Below are some records. Return exactly the lines from the one with "MACE-MPA-0 (machine-learned potential)" to the one with "HSE run on TiVO4", and nothing else.

*** Begin section ***

Calculated properties

GGA-PBEsol run on Ba2BiTaO6 in R-3, at 3 GPa finished: change in volume = -2.119 %
TM run on Cu3SiTe4 in I-42m finished: density of states within about 0.2 eV of the Fermi level = 0.461 states/eV per atom
GGA-PBEsol run on Sc3Ga2Al3N8 in Cmm2 finished: electron effective mass = 0.46 electron masses
rVV10 run on C4F4S3 in P-1 finished: density = 2.124 g/cm³, mean distance to the nearest neighbour = 1.514 Å, lattice constant a = 6.896 Å, lattice constant b = 7.359 Å, lattice constant c = 7.362 Å, mean distance from the F site to its first shell of neighbours = 1.518 Å
MACE-MPA-0 (machine-learned potential) run on ZrCoNi6 in P4/mmm finished: shear modulus (Hill average) = 78.06 GPa, Young's modulus (Hill average) = 205.8 GPa, elastic constant C11 = 293.0 GPa, elastic constant C12 = 117.8 GPa, elastic constant C13 = 153.6 GPa, elastic constant C33 = 260.0 GPa
HSE run on ZrSnTeS3, ultrathin sheet finished: calculated band gap = 0.00 eV
BEEF-vdW run on LiNbPt2 in P4/mmm, (001) in-plane biaxial strain of +2% finished: volume = 15.1 Å³ per atom
GGA-PBEsol run on TiIrSi in Pnma, +0.5% uniaxial strain along [001] finished: density of states within about 0.4 eV of the Fermi level = 0.645 states/eV per atom, energy relative to the unstrained cell = 0.330 meV/atom, uniaxial stress, positive in tension = 1.530 GPa
HSE run on Na2AlNiO4 in P2/m (remark: not the ground state) finished: largest spin moment on one atom = 0.891 μB
HSE run on TiVO4 in I41md, +2% uniaxial deformation along [100], cell otherwise fixed finished: magnetic moment = 0.17 μB per atom
PET-OMat-S (machine-learned potential) run on LiGe6 in Cmcm (remark: without LO-TO splitting) finished: highest zone-center phonon = 262 cm⁻¹
revTPSS run on Ta2TiCo9 in R3m (remark: doubtful: it includes the strain energy of another functional's geometry) finished: formation energy = -0.23 eV per atom
LDA run on 1T-MoS2 in P-3m1, at 2 GPa finished: density of states within about 0.2 eV of the Fermi level = 0.420 states/eV per atom, mean Fermi velocity = 3.952 10⁵ m/s
PET-OMat-S (machine-learned potential) run on PbSi4C5 in Cm finished: formation energy = 0.16 eV per atom
HSE run on LaTa2Sn2 in I4/mmm, constrained to the LaTa2Ge2 lattice finished: density of states within about 0.2 eV of the Fermi level = 0.239 states/eV per atom
SG4 run on TiWSe4 in P2/m finished: density of states within about 0.2 eV of the Fermi level = 0.575 states/eV per atom
HSE06+D3(BJ) run on C6H6Te6 in P21/c (remark: doubtful) finished: hole mass (harmonic mean over directions) = 1.145 m_e
HSE run on Cd2HgSnTe4 in P1 finished: density = 6.408 g/cm³, mean distance to the nearest neighbour = 2.848 Å, lattice constant a = 4.546 Å, lattice constant b = 7.652 Å, lattice constant c = 7.889 Å, mean distance from the Sn site to its 4 nearest neighbours = 3.069 Å
r²SCAN run on Fe5Ga in P4/mmm finished: elastic constant C13 = 127.5 GPa, elastic constant C33 = 223.3 GPa, elastic constant C44 = 87.77 GPa, largest spin moment on one atom = 2.884 μB, Poisson's ratio (Hill average) = 0.338
LDA (VWN) run on FeB-type MnB in Pnma, +1.5% biaxial strain in the (010) plane finished: magnetic moment = 0.90 μB per atom; vs experiment: unstrained MnB (Pnma): saturation moment per atom 0.96 μB (0 K)
HSE run on TiRhAuSn in F-43m (remark: without LO-TO splitting) finished: highest zone-center phonon = 184 cm⁻¹
HSE run on Zn4Ag4Bi3Sb in I4mm (remark: doubtful: it relaxed to a cell whose proportions differ from the given one's by over 8%) finished: calculated band gap = 0.00 eV
GGA-PBEsol run on Rb2PbSn2Se4 in C2/m finished: volume = 31.6 Å³ per atom
MS1 run on BaTeBr in Immm (remark: doubtful) finished: electron effective mass = 0.18 electron masses
GGA-PBEsol run on Ti4CrCu3 in P4/mmm finished: formation energy = -0.06 eV per atom
vdW-DF3-opt1 run on Zr2C3 in Cmcm (remark: doubtful: it includes the strain energy of another functional's geometry) finished: formation energy = -0.18 eV per atom
HSE run on NpAs2 in Cmce finished: magnetic moment = 1.23 μB per atom
HSE06+D3(BJ) run on InGa3S4 in R3m, at a pressure of 4 GPa finished: calculated smallest direct gap = 2.319 eV
r²SCAN+D3(BJ) run on CH5NS2 in Pc, at a pressure of 4 GPa finished: volume = 10.6 Å³ per atom
r²SCAN+D3(BJ) run on CN2OSe2 in P212121, at a pressure of 1 GPa finished: longest distance from C to its first shell of neighbours = 1.165 Å, change in volume = -5.742 %
HSE run on FeSn2 in Fddd finished: magnetic moment = 0.85 μB per atom
HSE run on La5AgS8 in I-4, (100) in-plane biaxial strain of -0.8% (remark: doubtful) finished: hole mass (harmonic mean over directions) = 1.178 m_e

*** End section ***

Written solution:
MACE-MPA-0 (machine-learned potential) run on ZrCoNi6 in P4/mmm finished: shear modulus (Hill average) = 78.06 GPa, Young's modulus (Hill average) = 205.8 GPa, elastic constant C11 = 293.0 GPa, elastic constant C12 = 117.8 GPa, elastic constant C13 = 153.6 GPa, elastic constant C33 = 260.0 GPa
HSE run on ZrSnTeS3, ultrathin sheet finished: calculated band gap = 0.00 eV
BEEF-vdW run on LiNbPt2 in P4/mmm, (001) in-plane biaxial strain of +2% finished: volume = 15.1 Å³ per atom
GGA-PBEsol run on TiIrSi in Pnma, +0.5% uniaxial strain along [001] finished: density of states within about 0.4 eV of the Fermi level = 0.645 states/eV per atom, energy relative to the unstrained cell = 0.330 meV/atom, uniaxial stress, positive in tension = 1.530 GPa
HSE run on Na2AlNiO4 in P2/m (remark: not the ground state) finished: largest spin moment on one atom = 0.891 μB
HSE run on TiVO4 in I41md, +2% uniaxial deformation along [100], cell otherwise fixed finished: magnetic moment = 0.17 μB per atom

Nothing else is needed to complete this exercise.